**TASK REQUIREMENTS**
Write out every line exactly, from the first line of the records below through the line that contains "- the reaction [C2H5O]*".
DATASET RECORDS: Begin
Relaxed structures from a DFT study of these cases, among others:
- tricarbonyl(1,3-cyclohexadiene)ruthenium adsorbed on a full inhibitor layer of ethanol (bound by EtOH → C2H5O* + ½ H2; 5.7 per nm²) on bare Ru(0001)
- the reaction Ru(chd)(CO)3 → Ru(chd)(CO)2* + CO* (Ru(chd)(CO)3 = tricarbonyl(1,3-cyclohexadiene)ruthenium) at a full inhibitor layer of ethanol (bound by EtOH → C2H5O* + ½ H2; 5.7 per nm²) on bare Ru(0001)
- the reaction Ru(chd)(CO)3 → C9H7O3Ru* + H* (by C-H scission; Ru(chd)(CO)3 = tricarbonyl(1,3-cyclohexadiene)ruthenium) at a full inhibitor layer of ethanol (bound by EtOH → C2H5O* + ½ H2; 5.7 per nm²) on bare Ru(0001)
- the reaction [C2H5O]* + Ru(chd)(CO)3 → [C2H5O]Ru(chd)(CO)2* + CO (Ru(chd)(CO)3 = tricarbonyl(1,3-cyclohexadiene)ruthenium) at a full inhibitor layer of ethanol (bound by EtOH → C2H5O* + ½ H2; 5.7 per nm²) on bare Ru(0001)
- tricarbonyl(1,3-cyclohexadiene)ruthenium adsorbed on a full inhibitor layer of ethanol (bound by EtOH → C2H5O* + ½ H2; 5.7 per nm²), less one molecule per cell, on bare Ru(0001)
- the reaction Ru(chd)(CO)3 → C9H7O3Ru* + H* (by C-H scission; Ru(chd)(CO)3 = tricarbonyl(1,3-cyclohexadiene)ruthenium) at a full inhibitor layer of ethanol (bound by EtOH → C2H5O* + ½ H2; 5.7 per nm²), less one molecule per cell, on bare Ru(0001)
- the reaction Ru(chd)(CO)3 → Ru(chd)(CO)2* + CO* (Ru(chd)(CO)3 = tricarbonyl(1,3-cyclohexadiene)ruthenium) at a full inhibitor layer of ethanol (bound by EtOH → C2H5O* + ½ H2; 5.7 per nm²), less one molecule per cell, on bare Ru(0001)
- the reaction Ru(chd)(CO)3 → Ru(chd)(CO)3* (between the inhibitors; Ru(chd)(CO)3 = tricarbonyl(1,3-cyclohexadiene)ruthenium) at a full inhibitor layer of ethanol (bound by EtOH → C2H5O* + ½ H2; 5.7 per nm²), less one molecule per cell, on bare Ru(0001)

They can include metastable forms and reference structures, such as a clean host or a free molecule. Learned potentials proposed many of the starting structures, and made any amorphous part.

A slab (C27H53O12Ru101), relaxed in r2SCAN+rVV10 with the first 50 atoms held:
193
Lattice="13.485 0 0 -6.7425 11.6784 0 0 0 30" pbc="T T F"
Ru 0 1.557 6
Ru 2.697 1.557 6
Ru 5.394 1.557 6
Ru 8.091 1.557 6
Ru 10.788 1.557 6
Ru -1.349 3.893 6
Ru 1.348 3.893 6
Ru 4.045 3.893 6
Ru 6.742 3.893 6
Ru 9.439 3.893 6
Ru -2.697 6.229 6
Ru 0 6.229 6
Ru 2.697 6.229 6
Ru 5.394 6.229 6
Ru 8.091 6.229 6
Ru -4.046 8.564 6
Ru -1.349 8.564 6
Ru 1.348 8.564 6
Ru 4.045 8.564 6
Ru 6.742 8.564 6
Ru -5.394 10.9 6
Ru -2.697 10.9 6
Ru 0 10.9 6
Ru 2.697 10.9 6
Ru 5.394 10.9 6
Ru 1.348 0.779 8.126
Ru 4.045 0.779 8.126
Ru 6.742 0.779 8.126
Ru 9.439 0.779 8.126
Ru 12.136 0.779 8.126
Ru 0 3.114 8.126
Ru 2.697 3.114 8.126
Ru 5.394 3.114 8.126
Ru 8.091 3.114 8.126
Ru 10.788 3.114 8.126
Ru -1.349 5.45 8.126
Ru 1.348 5.45 8.126
Ru 4.045 5.45 8.126
Ru 6.742 5.45 8.126
Ru 9.439 5.45 8.126
Ru -2.697 7.786 8.126
Ru 0 7.786 8.126
Ru 2.697 7.786 8.126
Ru 5.394 7.786 8.126
Ru 8.091 7.786 8.126
Ru -4.046 10.121 8.126
Ru -1.349 10.121 8.126
Ru 1.348 10.121 8.126
Ru 4.045 10.121 8.126
Ru 6.742 10.121 8.126
Ru 2.684 1.544 10.247
Ru 5.401 1.554 10.23
Ru 8.085 1.57 10.237
Ru 10.772 1.556 10.232
Ru 1.342 3.892 10.21
Ru 4.041 3.892 10.234
Ru 6.737 3.892 10.234
Ru 8.096 6.223 10.191
Ru -4.049 8.568 10.236
Ru -2.703 10.904 10.23
Ru 2.687 10.902 10.219
Ru 0.005 1.558 10.258
Ru -1.337 3.892 10.273
Ru 9.437 3.899 10.282
Ru -2.686 6.218 10.282
Ru -0.009 6.216 10.266
Ru 2.69 6.242 10.25
Ru 5.403 6.219 10.263
Ru -1.337 8.554 10.251
Ru 1.349 8.567 10.258
Ru 4.035 8.552 10.258
Ru 6.743 8.56 10.252
Ru -5.412 10.897 10.276
Ru 0 10.901 10.281
Ru 5.405 10.89 10.265
Ru 2.649 3.119 12.244
Ru 9.415 0.729 12.289
Ru 4.014 0.797 12.283
Ru 12.134 0.8 12.279
Ru 5.364 3.143 12.344
Ru 10.812 3.067 12.288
DATASET RECORDS: End
**TASK RESULT**
Relaxed structures from a DFT study of these cases, among others:
- tricarbonyl(1,3-cyclohexadiene)ruthenium adsorbed on a full inhibitor layer of ethanol (bound by EtOH → C2H5O* + ½ H2; 5.7 per nm²) on bare Ru(0001)
- the reaction Ru(chd)(CO)3 → Ru(chd)(CO)2* + CO* (Ru(chd)(CO)3 = tricarbonyl(1,3-cyclohexadiene)ruthenium) at a full inhibitor layer of ethanol (bound by EtOH → C2H5O* + ½ H2; 5.7 per nm²) on bare Ru(0001)
- the reaction Ru(chd)(CO)3 → C9H7O3Ru* + H* (by C-H scission; Ru(chd)(CO)3 = tricarbonyl(1,3-cyclohexadiene)ruthenium) at a full inhibitor layer of ethanol (bound by EtOH → C2H5O* + ½ H2; 5.7 per nm²) on bare Ru(0001)
- the reaction [C2H5O]* + Ru(chd)(CO)3 → [C2H5O]Ru(chd)(CO)2* + CO (Ru(chd)(CO)3 = tricarbonyl(1,3-cyclohexadiene)ruthenium) at a full inhibitor layer of ethanol (bound by EtOH → C2H5O* + ½ H2; 5.7 per nm²) on bare Ru(0001)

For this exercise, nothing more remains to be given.